__TASK PROMPT__:
Would you output all the data exactly as it stands?

════════════════

Calculated properties

A two-dimensional (2D) nanosheet of Te2As2S (bilayer, 0° twist, Te atop As) was studied in rVV10, where its electron affinity equals 4.4 eV.
A two-dimensional (2D) nanosheet of Sb2S2Te (two monolayers stacked with a 180° twist, sulfur above sulfur) was studied in r2SCAN+D3(BJ), where its electron affinity equals 4.8 eV.
A sheet of SnAt2 (two layers, turned 180°, At over Sn) was studied in LDA+SOC, where its electron affinity equals 4.2 eV.
Within HSE06@PBE, a sheet of Ag2BrI (two layers, turned 180°, I over a hollow) (remark: doubtful) is found to have an electron affinity of 4.5 eV.
Within r2SCAN, a two-dimensional (2D) nanosheet of LaFI2 (bilayer, one layer rotated by 180°, I directly above F) is found to have an electron affinity of 3.7 eV.
Within LDA, a two-dimensional (2D) nanosheet of SnMgSi2O6 (bilayer, 0° twist, Sn atop Mg) (remark: doubtful) is found to have an electron affinity of 1.2 eV.
A two-dimensional (2D) nanosheet of Ga2Mg2S5 (parallel-stacked bilayer with S directly above non-interfacial S) was studied in HISS, where its electron affinity equals 3.5 eV.
Within r2SCAN+D4, a two-dimensional (2D) nanosheet of lutetium oxide bromide (bilayer, 0° twist, Br atop Lu) is found to have an electron affinity of 3.2 eV.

════════════════

__SOLUTION TO THE PROBLEM__:
Calculated properties

A two-dimensional (2D) nanosheet of Te2As2S (bilayer, 0° twist, Te atop As) was studied in rVV10, where its electron affinity equals 4.4 eV.
A two-dimensional (2D) nanosheet of Sb2S2Te (two monolayers stacked with a 180° twist, sulfur above sulfur) was studied in r2SCAN+D3(BJ), where its electron affinity equals 4.8 eV.
A sheet of SnAt2 (two layers, turned 180°, At over Sn) was studied in LDA+SOC, where its electron affinity equals 4.2 eV.
Within HSE06@PBE, a sheet of Ag2BrI (two layers, turned 180°, I over a hollow) (remark: doubtful) is found to have an electron affinity of 4.5 eV.
Within r2SCAN, a two-dimensional (2D) nanosheet of LaFI2 (bilayer, one layer rotated by 180°, I directly above F) is found to have an electron affinity of 3.7 eV.
Within LDA, a two-dimensional (2D) nanosheet of SnMgSi2O6 (bilayer, 0° twist, Sn atop Mg) (remark: doubtful) is found to have an electron affinity of 1.2 eV.
A two-dimensional (2D) nanosheet of Ga2Mg2S5 (parallel-stacked bilayer with S directly above non-interfacial S) was studied in HISS, where its electron affinity equals 3.5 eV.
Within r2SCAN+D4, a two-dimensional (2D) nanosheet of lutetium oxide bromide (bilayer, 0° twist, Br atop Lu) is found to have an electron affinity of 3.2 eV.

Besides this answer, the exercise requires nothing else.